§ Prompt
Return only that part of the material below which starts with the line containing "Calculated properties" and goes on through the line containing "With HSE06-D3//r2SCAN+rVV10, we", restated exactly.

§ Supplied entries
────

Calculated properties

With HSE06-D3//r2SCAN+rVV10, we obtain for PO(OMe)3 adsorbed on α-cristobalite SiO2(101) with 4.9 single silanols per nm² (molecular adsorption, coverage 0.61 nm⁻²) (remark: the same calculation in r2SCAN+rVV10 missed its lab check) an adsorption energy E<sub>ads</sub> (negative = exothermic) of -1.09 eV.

────

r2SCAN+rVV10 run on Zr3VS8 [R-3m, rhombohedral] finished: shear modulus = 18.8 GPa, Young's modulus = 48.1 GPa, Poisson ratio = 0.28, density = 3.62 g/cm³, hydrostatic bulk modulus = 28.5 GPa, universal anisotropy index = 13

────

§ Answer section
Calculated properties

With HSE06-D3//r2SCAN+rVV10, we obtain for PO(OMe)3 adsorbed on α-cristobalite SiO2(101) with 4.9 single silanols per nm² (molecular adsorption, coverage 0.61 nm⁻²) (remark: the same calculation in r2SCAN+rVV10 missed its lab check) an adsorption energy E<sub>ads</sub> (negative = exothermic) of -1.09 eV.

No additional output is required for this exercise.